> _EXERCISE DIRECTIONS_:
Copy out the entries below exactly as they stand, but only from the line containing "Hf 6.548 5.03 27.898" through the line containing "Hf 0.9 8.623 28.956".

> _Source records_:
Si 11.04 5.359 9.883
Si 8.312 8.093 9.877
Si 1.509 1.29 11.068
Si 9.628 4.001 11.192
Si 1.529 6.742 11.219
Si 6.934 6.731 11.217
Si 4.293 9.45 11.189
Si 6.976 1.279 11.286
Si 4.266 4.022 11.272
Si 9.653 9.458 11.267
Si 2.919 0.007 12.402
Si 11.018 2.58 12.424
Si 2.925 5.447 12.6
Si 8.294 5.391 12.573
Si 5.633 8.11 12.624
Si 11.069 8.111 12.581
Si 8.289 -0.106 12.697
Si 5.637 2.659 12.658
Si 1.49 3.972 13.695
Si 1.623 9.544 13.766
Si 4.239 1.241 13.923
Si 9.75 1.26 13.93
Si 9.693 6.753 13.924
Si 6.971 4.057 14.033
Si 4.211 6.856 14.049
Si 6.962 9.416 14.148
Si 2.6 2.469 15.056
Si 10.912 5.129 15.055
Si 0.532 0.146 15.181
Si 8.706 2.922 15.177
Si 3.248 8.718 15.229
Si 5.062 10.339 15.237
Si 5.823 5.722 15.308
Si 8.215 7.795 15.457
O 1.541 1.356 15.625
O 9.82 4.037 15.678
O 7.042 6.708 15.773
H 0.823 5.759 16.13
O 3.061 3.312 16.376
O 8.177 2.16 16.525
H 5.338 -0.114 16.638
O 11.187 10.228 16.599
O 5.081 5.399 16.728
O 2.484 8.628 16.716
O 8.893 8.068 16.947
Si 1.28 9.342 17.556
Si 2.614 3.364 17.925
O 6.522 3.6 17.9
Si 7.884 2.733 18.001
O 10.029 5.9 17.982
O 1.093 3.967 18.072
Si 5.319 4.653 18.124
Si 9.783 7.491 18.18
O 11.219 8.228 18.248
O 2.703 1.869 18.52
O 9.258 3.456 18.518
O 3.846 4.173 18.64
Si 10.528 4.49 18.621
O 1.952 10.238 18.735
O 7.452 1.537 18.975
O 5.93 5.594 19.307
Si 2.086 0.768 19.501
O 9.019 7.738 19.635
O 0.603 1.334 19.887
O 6.717 10.11 19.986
Si 7.574 0.59 20.247
O 10.761 4.768 20.199
O 9.167 0.306 20.451
Si 6.407 5.224 20.803
O 2.952 0.633 20.867
Si 10.43 1.09 21.046
O 7.864 4.6 21.103
Si 9.242 8.028 21.212
Hf 6.045 8.835 21.289
O 5.332 4.185 21.474
O 6.395 6.696 21.519
O 7.123 1.272 21.638
O 10.4 9.007 21.585
O 3.313 5.81 21.704
Hf 9.762 4.522 21.796
O 10.071 2.471 21.906
O 4.196 8.295 21.948
O 7.892 8.595 22.046
O 9.385 6.631 22.099
O 2.874 3.212 22.189
Si 3.94 4.411 22.221
O 1.596 7.751 22.167
O 11.095 0.347 22.337
Si 3.057 7.236 22.395
O 5.462 10.324 22.562
Hf 3.17 1.103 22.759
Hf 0.736 9.302 23.107
O 11.326 4.873 23.151
Hf 7.615 6.676 23.309
O 2.629 10.026 23.299
Hf 6.617 0.923 23.501
O 4.942 2.026 23.556
O 1.635 1.886 23.76
Hf 10.481 1.622 23.938
O 3.894 4.63 23.892
O 6.498 5.061 23.862
O 8.452 2.055 24.02
O 8.896 4.934 23.971
O 3.383 7.249 24.076
O 5.923 7.663 24.06
Hf 4.497 9.246 24.095
Hf 1.877 3.901 24.178
O 10.689 -0.193 24.744
Hf 10.477 6.116 24.702
O 11.502 7.913 24.662
O 8.767 7.529 24.761
O 6.254 10.229 24.884
Hf 7.56 3.684 25.017
Hf 5.074 5.995 25.012
O 3.754 0.443 25.05
O 11.043 3.149 25.283
O 6.615 1.758 25.541
O 1.416 5.566 25.469
Hf 4.574 2.307 25.67
O 2.751 3.11 25.945
O 5.636 4.095 26.008
Hf 2.197 7.407 25.998
O 3.758 8.86 26.012
O 6.739 6.383 26.348
O 8.662 9.881 26.497
O 3.803 6.114 26.562
O 9.837 6.104 26.6
Hf 6.897 -0.103 26.702
Hf 8.359 7.686 26.732
O 1.33 9.225 26.85
Hf 10.582 10.518 26.775
Hf 3.073 10.587 26.845
O 1.496 0.887 26.891
O 8.046 3.866 26.917
O 9.976 1.547 27.066
Hf 1 2.835 27.165
O 4.716 1.035 27.357
O 6.56 8.943 27.513
Hf 6.548 5.03 27.898
O 10.032 8.067 27.993
O 1.964 7.008 28.078
O 7.285 1.238 28.207
O 10.432 4.027 28.235
Hf 8.916 2.605 28.353
O 2.273 3.968 28.381
O 4.919 3.833 28.573
Hf 3.427 5.636 28.552
O 8.081 6.281 28.565
Hf 10.015 5.991 28.716
O 2.834 9.808 28.806
O 5.293 6.531 28.863
O 10.692 10.434 28.906
Hf 0.9 8.623 28.956
Hf 5.621 2.009 29.188
Hf 5.882 8.468 29.305
O 1.028 2.005 29.411
O 7.333 3.569 29.401
O 5.414 10.533 29.702
O 3.759 1.609 29.913
O 11.095 7.093 30.131
Hf 2.439 3.141 30.228
O 9.347 1.99 30.256
O 7.45 8.405 30.382
O 2.916 5.34 30.495
Hf 3.57 10.491 30.455
Hf 10.967 0.625 30.561
O 9.579 4.745 30.844
O 4.376 8.429 30.755
O 1.148 9.452 30.883
O 5.911 2.564 31.256
Hf 7.97 3.35 31.347
O 2.059 0.892 31.657
O 1.141 3.799 31.724
Si 7.826 8.545 31.94
Si 10.66 4.619 32.02
O 7.016 4.995 32.038
O 3.617 3.552 32.093
Hf 11.267 8.023 32.138
O 9.958 0.16 32.23
O 9.281 7.98 32.196
O 7.537 10.055 32.431
Si 4.919 2.719 32.546
O 7.94 1.848 32.622
Hf 2.576 5.291 32.577
O 11.328 5.977 32.595
O 2.542 7.333 32.57
Hf 4.327 8.076 32.633
O 6.62 7.654 32.731
O 3.474 9.903 32.708
Si 8.522 0.383 32.929
O 4.344 1.254 32.949
Si 2.893 0.519 33.016
O 9.922 3.766 33.223
Si 6.518 6.002 33.154
O 4.848 6.12 33.261
O 5.481 3.432 33.906
O 11.226 8.949 33.922
O 2.053 0.66 34.348
O 7.577 5.811 34.401
O 2.054 5.041 34.522
O 8.498 0.302 34.557
Si 10.204 3.451 34.816
O 11.622 2.734 35.142
O 9.373 7.563 35.201
O 3.554 2.481 35.355
Si 5.167 2.829 35.414
O 8.849 2.796 35.363
O 10.311 5.069 35.432
Si 10.797 8.39 35.356
O 6.323 1.667 35.498
Si 2.074 1.805 35.503
Si 8.745 6.127 35.481
Si 7.941 1.418 35.587
Si 1.219 5.669 35.724
O 11.898 7.234 35.673
O 5.394 3.801 36.694
O 10.771 9.336 36.672
O 1.919 1.08 36.92
O 8.097 5.819 36.9
H 5.41 9.14 36.881
O 8.258 0.856 37.041
H 10.66 3.43 37.248
O 1.873 5.39 37.169
O 3.736 7.446 37.651
Relaxed structures from a DFT study of the reaction N-H* + N-Si(SiCl3)Cl2* → (N)2Si(SiCl3)Cl* + HCl (later ligand exchange; following N-H* + Si2Cl6 → N-Si(SiCl3)Cl2* + HCl; the grafted Si is bonded to one NH of the surface; SiCl3 = trichlorosilyl) on β-Si3N4(0001) with 6.0 NH2 and 6.0 NH per nm²

They can include metastable forms and reference structures, such as a clean host or a free molecule. Learned potentials proposed many of the starting structures, and made any amorphous part.

A slab (Cl5H44N69Si47), relaxed in r2SCAN+rVV10 with the first 60 atoms held:
165
Lattice="13.1581 0 0 -6.5791 11.3953 0 0 0 25" pbc="T T F"
H 10.907 0.976 6
H 6.859 1.361 6
H 1.971 1.461 6
H 4.328 4.775 6
H 0.28 5.159 6
H 8.55 5.26 6
H -2.251 8.573 6
H 6.859 8.958 6
H 1.971 9.058 6
H 4.546 1.866 6.36
H -0.657 2.727 6.36
H 9.269 3.005 6.359
H -2.033 5.664 6.36
H 5.922 6.525 6.36
H 2.689 6.803 6.359
H 4.546 9.463 6.36
H -0.657 10.323 6.36
H -3.89 10.602 6.359
N 8.772 0 7.197
Si 10.487 0.212 7.197
Si 7.731 1.379 7.197
Si 1.52 2.207 7.197
N -0.203 2.392 7.197
N 4.609 2.426 7.197
N 8.752 2.779 7.197
N 2.193 3.798 7.197
Si 3.908 4.011 7.197
Si 1.152 5.177 7.197
Si 8.099 6.006 7.197
N -1.97 6.225 7.197
N 6.376 6.191 7.197
N 2.173 6.577 7.197
N -4.386 7.597 7.197
Si -2.672 7.809 7.197
Si 7.731 8.975 7.197
Si 1.52 9.804 7.197
N -0.203 9.989 7.197
N 4.609 10.023 7.197
N -4.406 10.375 7.197
N 4.386 0 8.649
N 10.985 1.02 8.649
N 1.97 1.372 8.649
N 6.783 1.406 8.649
Si 5.059 1.591 8.649
Si -1.152 2.42 8.649
Si 9.251 3.586 8.649
N -2.193 3.799 8.649
N 4.406 4.818 8.649
N 0.203 5.205 8.649
N 8.549 5.171 8.649
Si -1.52 5.389 8.649
Si 5.427 6.218 8.649
Si 2.672 7.384 8.649
N 4.386 7.597 8.649
N -2.173 8.617 8.649
N 1.97 8.969 8.649
N 6.782 9.003 8.649
Si 5.059 9.188 8.649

> _RESPONSE TO THIS EXERCISE_:
Hf 6.548 5.03 27.898
O 10.032 8.067 27.993
O 1.964 7.008 28.078
O 7.285 1.238 28.207
O 10.432 4.027 28.235
Hf 8.916 2.605 28.353
O 2.273 3.968 28.381
O 4.919 3.833 28.573
Hf 3.427 5.636 28.552
O 8.081 6.281 28.565
Hf 10.015 5.991 28.716
O 2.834 9.808 28.806
O 5.293 6.531 28.863
O 10.692 10.434 28.906
Hf 0.9 8.623 28.956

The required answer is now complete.